→ TASK OBJECTIVE
Pull every "Immm" line out of the data below.

##### ENTRIES SUPPLIED

Calculated properties

formula, symmetry, case, theory, result
weberite-type La3TaO7, -, Mn substitutional on Ta (MnTa), "the study of a defect (r2SCAN, against HSE06's band edges)", ΔHf of the defect at EF = E_VBM + Eg/2 in its most favorable growth limit -0.34 eV
wurtzite-stannite Cu2MgSiS4, -, antisite Cu on the Mg sublattice (CuMg), "the study of a defect (r2SCAN, against HSE06's band edges)", ΔHf of the defect at EF = E_VBM + Eg/2 in its most favorable growth limit -0.40 eV
10H-SiC, P3m1, Ga on Si's site, "the study of a defect (r2SCAN, against HSE06's band edges)", ΔHf of the defect at EF = E_VBM + Eg/2 in its most favorable growth limit 1.33 eV
zinc silicate-IV, -, Ga substitutional on Si (GaSi), "the study of a defect (r2SCAN, against HSE06's band edges, with one trapped carrier's self-interaction removed)", ΔHf of the defect at EF = E_VBM + Eg/2 in its most favorable growth limit 1.72 eV
TiGeO4, "Cmmm, No. 65", Pd substitutional on Ti (PdTi), "the study of a defect (r2SCAN, against HSE06's band edges)", ΔHf of the defect at EF = E_VBM + Eg/2 in its most favorable growth limit 1.00 eV
BiScS3, R3c, Mo on Bi's site, "the study of a defect (r2SCAN, against HSE06's band edges)", ΔHf of the defect at EF = E_VBM + Eg/2 in its most favorable growth limit 1.64 eV
Ga3AlN4, "Pm, No. 6", Mg substitutional on Al (MgAl), "the study of a defect (r2SCAN, against HSE06's band edges, with one trapped carrier's self-interaction removed)", ΔHf of the defect at EF = E_VBM + Eg/2 in its most favorable growth limit 0.75 eV
MgBe2S3, Cc, P on S's site, "the study of a defect (r2SCAN, against HSE06's band edges)", ΔHf of the defect at EF = E_VBM + Eg/2 in its most favorable growth limit 1.15 eV
Ca2LaAgF8, "I4/mmm, No. 139", Na substitutional on Ca (NaCa), "the study of a defect (r2SCAN, against HSE06's band edges, with one trapped carrier's self-interaction removed)", ΔHf of the defect at EF = E_VBM + Eg/2 in its most favorable growth limit -1.54 eV
HgCd3S4, "P-43m, No. 215", Co interstitial (Co_i), "the study of a defect (r2SCAN+rVV10, against HSE06's band edges)", ΔHf of the defect at EF = E_VBM + Eg/2 in its most favorable growth limit 1.14 eV; interstitial E_f at EF = Eg/2 (elemental chemical potential) 0.48 eV
zinc-blende GaN, F-43m, interstitial H, "the study of a defect (r2SCAN, against HSE06's band edges)", ΔHf of the defect at EF = E_VBM + Eg/2 in its most favorable growth limit 1.77 eV
Sr2HfO4, "P42/ncm, No. 138", In substitutional on Sr (InSr), "the study of a defect (r2SCAN, against HSE06's band edges)", "ΔHf of the defect at EF = E_VBM + Eg/2 in its most favorable growth limit 1.33 eV; defect formation energy E_f (most stable site, EF at mid-gap, growth conditions favoring the defect) 1.33 eV"
Cd8Te7Se, F-43m, interstitial H, "the study of a defect (r2SCAN+rVV10, against HSE06's band edges)", ΔHf of the defect at EF = E_VBM + Eg/2 in its most favorable growth limit 1.66 eV
Ga4SnSb2Te, "I-42m, No. 121", F interstitial (F_i), "the study of a defect (r2SCAN+rVV10, against HSE06's band edges)", ΔHf of the defect at EF = E_VBM + Eg/2 in its most favorable growth limit 1.06 eV; interstitial E_f at EF = Eg/2 (elemental chemical potential) -2.87 eV
TeS2, R-3m, interstitial Na, "the study of a defect (r2SCAN+rVV10, against HSE06's band edges)", ΔHf of the defect at EF = E_VBM + Eg/2 in its most favorable growth limit -0.41 eV; interstitial E_f at EF = Eg/2 (elemental chemical potential) -2.87 eV
wurtzstannite Cu2HgGeS4, -, Ni interstitial (Ni_i), "the study of a defect (r2SCAN, against HSE06's band edges)", ΔHf of the defect at EF = E_VBM + Eg/2 in its most favorable growth limit 1.66 eV; interstitial E_f at EF = Eg/2 (elemental chemical potential) 1.13 eV
MgSnAsP, "I212121, No. 24", B substitutional on Sn (BSn), "the study of a defect (r2SCAN+rVV10, against HSE06's band edges)", ΔHf of the defect at EF = E_VBM + Eg/2 in its most favorable growth limit 2.37 eV
Sb8Se3S9, "P-1, No. 2", Zn interstitial (Zn_i), "the study of a defect (r2SCAN+rVV10, against HSE06's band edges)", ΔHf of the defect at EF = E_VBM + Eg/2 in its most favorable growth limit 0.95 eV; interstitial E_f at EF = Eg/2 (elemental chemical potential) -0.46 eV
alpha-PbO2-type tin dioxide, -, F interstitial (F_i), "the study of a defect (r2SCAN, against HSE06's band edges)", ΔHf of the defect at EF = E_VBM + Eg/2 in its most favorable growth limit 3.08 eV; interstitial E_f at EF = Eg/2 (elemental chemical potential) 0.64 eV
CuGaOS, P21/c, interstitial Mg, "the study of a defect (r2SCAN, against HSE06's band edges)", ΔHf of the defect at EF = E_VBM + Eg/2 in its most favorable growth limit 3.88 eV; interstitial E_f at EF = Eg/2 (elemental chemical potential) 0.04 eV
Cd2OSe, "I-42d, No. 122", Li interstitial (Li_i), "the study of a defect (r2SCAN, against HSE06's band edges)", ΔHf of the defect at EF = E_VBM + Eg/2 in its most favorable growth limit -0.55 eV; interstitial E_f at EF = Eg/2 (elemental chemical potential) -2.27 eV
Sb8Se9S3, "P-1, No. 2", Si interstitial (Si_i), "the study of a defect (r2SCAN+rVV10, against HSE06's band edges)", ΔHf of the defect at EF = E_VBM + Eg/2 in its most favorable growth limit 1.07 eV; interstitial E_f at EF = Eg/2 (elemental chemical potential) -0.13 eV
Ge4Se9, "Pca21, No. 29", Be substitutional on Ge (BeGe), "the study of a defect (r2SCAN+rVV10, against HSE06's band edges)", ΔHf of the defect at EF = E_VBM + Eg/2 in its most favorable growth limit 1.11 eV
In3AlP4, "P-43m, No. 215", C interstitial (C_i), "the study of a defect (r2SCAN, against HSE06's band edges)", ΔHf of the defect at EF = E_VBM + Eg/2 in its most favorable growth limit 4.23 eV; interstitial E_f at EF = Eg/2 (elemental chemical potential) 4.23 eV
Ba3TaAs3O, "Pnma, No. 62", Ag substitutional on Ba (AgBa), "the study of a defect (r2SCAN+rVV10, against HSE06's band edges, with one trapped carrier's self-interaction removed)", ΔHf of the defect at EF = E_VBM + Eg/2 in its most favorable growth limit 1.73 eV
indium monosulfide (InS), "Pnnm, No. 58", Pd substitutional on In (PdIn), "the study of a defect (r2SCAN, against HSE06's band edges)", ΔHf of the defect at EF = E_VBM + Eg/2 in its most favorable growth limit 2.78 eV
MgCd3O4, "P-43m, No. 215", H interstitial (H_i), "the study of a defect (r2SCAN, against HSE06's band edges)", ΔHf of the defect at EF = E_VBM + Eg/2 in its most favorable growth limit -0.47 eV
Cd4OS3, "Pmn21, No. 31", Cu substitutional on Cd (CuCd), "the study of a defect (r2SCAN, against HSE06's band edges)", ΔHf of the defect at EF = E_VBM + Eg/2 in its most favorable growth limit 1.05 eV
orthorhombic bismuth(III) selenide, "Pnma, No. 62", Cr substitutional on Bi (CrBi), "the study of a defect (r2SCAN+rVV10, against HSE06's band edges)", "ΔHf of the defect at EF = E_VBM + Eg/2 in its most favorable growth limit 1.00 eV; defect formation energy E_f (most stable site, EF at mid-gap, growth conditions favoring the defect) 1.00 eV"
orthorhombic calcium metagermanate perovskite, -, Ni interstitial (Ni_i), "the study of a defect (r2SCAN, against HSE06's band edges)", ΔHf of the defect at EF = E_VBM + Eg/2 in its most favorable growth limit 2.43 eV; interstitial E_f at EF = Eg/2 (elemental chemical potential) 2.40 eV
CaTi2O5, "Pmmn, No. 59", Sb substitutional on Ti (SbTi), "the study of a defect (r2SCAN, against HSE06's band edges)", "ΔHf of the defect at EF = E_VBM + Eg/2 in its most favorable growth limit 0.26 eV; defect formation energy E_f (most stable site, EF at mid-gap, growth conditions favoring the defect) 0.26 eV"
La4Ti3O12, "R-3, No. 148", Co interstitial (Co_i), "the study of a defect (r2SCAN, against HSE06's band edges)", ΔHf of the defect at EF = E_VBM + Eg/2 in its most favorable growth limit -0.33 eV; interstitial E_f at EF = Eg/2 (elemental chemical potential) -0.33 eV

DFT results

TiRh2Co in C2/m, #12; PBEsol+DMFT; largest lasting moment of a d shell in the paramagnet 0.489 μB; largest instantaneous moment of a d shell 1.573 μB; mass enhancement of the quasiparticles 1.478
GaSF, bromine incorporated on the sulfur sublattice (Br(S)) in a sheet, 1/12 substitution; hybrid DFT (HSE06) (remark: doubtful); work function 3.70 eV
Hf4S2Se5Te in P3m1, #156, neutral sulfur monovacancy (V(S)) (site 1 of 2), pure-element reservoirs, 48-atom supercell; MS0 (remark: doubtful: it includes the strain energy of another functional's geometry); defect formation energy 4.43 eV
PdCuGaO4 in Imma, #74, neutral palladium monovacancy (V(Pd)), pure-element reservoirs, 28-atom supercell; DFT (PBEsol); defect formation energy 2.49 eV
Ti2SiAsTe2, neutral silicon monovacancy (V(Si)) in a sheet, pure-element reservoirs, 24-atom supercell; DFT (r2SCAN) (remark: doubtful); defect formation energy 0.46 eV
Ti4Ni2O in Fd-3m, #227, iron incorporated on the nickel sublattice (Fe(Ni)), 1/8 substitution; PBEsol+DMFT; largest lasting moment of a d shell in the paramagnet 0.398 μB; largest instantaneous moment of a d shell 1.859 μB
InCr4CoSe8 in I-4m2, #119, phosphorus incorporated on the selenium sublattice (P(Se)) (next to 3 Cr and 1 In), 1/16 substitution; DFT (PBEsol); density of states within about 0.4 eV of the Fermi level 0.413 states/eV per atom; spin polarisation near the Fermi level 73.52 %; net spin moment of the cell 18.64 μB; largest spin moment on one atom 2.832 μB
TaAs2 in I4/mmm, (001) surface, 8.5 Å film; DFT (PBEsol); surface energy 0.70 J/m²
wurtz-stannite AgCd2GaSe4 in Pmn21, neutral Ag vacancy, 32-atom cell, from the pure elements; DFT-LDA (remark: doubtful: it includes the strain energy of another functional's geometry); defect formation energy 1.23 eV
Ba2Sr3Pd in Immm, (100) surface, 4.4 Å film; r2SCAN+SOC (remark: doubtful: it includes the strain energy of another functional's geometry); surface energy 0.48 J/m²
Ca2ZrPd9 in P4/mmm, #123, neutral zirconium-on-calcium antisite defect (Zr(Ca)), cell size N_atoms = 24; DFT (PBEsol); density of states within about 0.4 eV of the Fermi level 0.633 states/eV per atom
IrZn8(100) surface in I4/mmm, #139, film 8.1 angstroms in thickness; DFT (r2SCAN); work function 3.95 eV
C15b-type YbCu4In, neutral ytterbium monovacancy (V(Yb)), cell size N_atoms = 24; r2SCAN-L (remark: doubtful); density of states within about 0.4 eV of the Fermi level 0.486 states/eV per atom
V2MoAu in P4/nmm, (001) surface, 12.3 Å film; DFT (PBEsol); surface energy 1.46 J/m²
MnP-type PdSi(110) surface in Pnma, #62, film 8.7 angstroms in thickness; hybrid DFT (HSE06) (remark: doubtful: it includes the strain energy of another functional's geometry); surface energy 1.36 J/m²
Co2Al2Si in P-3m1, #164; mBEEF; density of states within about 0.4 eV of the Fermi level 0.570 states/eV per atom
BaIrNiAs2 in I-4m2, #119, neutral nickel interstitial (Ni(i)), cell size N_atoms = 25; DFT (PBEsol); density of states within about 0.4 eV of the Fermi level 0.666 states/eV per atom
La2ScPt3Si4 in P-4m2, #115, neutral scandium-on-platinum antisite defect (Sc(Pt)) (5-fold site), pure-element reservoirs, 30-atom supercell; DFT (r2SCAN); defect formation energy 2.81 eV
AgTeSe4 in P2/c, (110) surface, 7.9 Å film; OFR2; work function 4.93 eV
Hf3S5Te in P31m, sheet, 1 layer; rVV10; energy of formation -1.44 eV per atom
B20-type MnGe; DFT (PBEsol); net moment 0.93 μB per atom [experiment: saturation moment per atom = 0.95 μB (B20, in a saturating field, 5 K, approximate; field-induced technical saturation above about 13 T, helimagnet, magnetization curves)]
TaMn2Ge in P4/mmm; HISS (remark: doubtful: the cells may be in different spin or electronic states, so their differences needn't come from the stated change); density of states within about 0.4 eV of the Fermi level 0.282 states/eV per atom; spin polarisation near the Fermi level -16.97 %; largest spin moment on one atom 1.626 μB
Ti2NiAl in I4/mmm, #139, neutral nickel monovacancy (V(Ni)), pure-element reservoirs, 32-atom supercell; optPBE-vdW (remark: doubtful: it includes the strain energy of another functional's geometry); defect formation energy 1.22 eV
V8Ir in I4/mmm, (110) surface, 6.3 Å film; hybrid DFT (HSE06) (remark: doubtful: it includes the strain energy of another functional's geometry); surface energy 3.21 J/m²
Al4SeS3Te2 in Cm; DFT (PBEsol); energy of formation -0.81 eV per atom
Pt5S4Se3Te3 in P3m1, #156, neutral tellurium monovacancy (V(Te)) (site 2 of 3), cell size N_atoms = 45; r2SCAN+D3(BJ)-ATM (remark: doubtful: the average over energy may be far from the value at the Fermi level itself, and can even change the other way); density of states within about 0.4 eV of the Fermi level 0.261 states/eV per atom
Sc6HfTi3N8 in Cm; DFT (PBEsol); density of states within about 0.4 eV of the Fermi level 0.373 states/eV per atom; energy of mixing from Sc3Hf2N4 and Sc3Ti2N4 in the R-3m structure 5.601 meV/atom
ScIn3Ga2Al4N10 in C2, #5; MS0 (remark: doubtful: it includes the strain energy of another functional's geometry); energy of mixing from In2GaAl2N5 and Sc2GaAl2N5 in the I-4m2 structure -5.680 meV/atom
LiCuRuBr6 in R3, #146; DFT-LDA; energy of formation -0.87 eV per atom
KLaHf2O6 in C2/m, #12; DFT (r2SCAN); energy of formation -3.46 eV per atom
CdHgZn3Te5 in Cm, #8; DFT (PBEsol); transverse speed of sound in a polycrystal 1.757 km/s; elastic Debye temperature 187.8 K
Ca2ZnO3(001) surface in Immm, #71, film 14.5 angstroms in thickness; vdW-DF3-opt2; electron affinity 2.07 eV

##########

→ EXERCISE ANSWER
Ba2Sr3Pd in Immm, (100) surface, 4.4 Å film; r2SCAN+SOC (remark: doubtful: it includes the strain energy of another functional's geometry); surface energy 0.48 J/m²
Ca2ZnO3(001) surface in Immm, #71, film 14.5 angstroms in thickness; vdW-DF3-opt2; electron affinity 2.07 eV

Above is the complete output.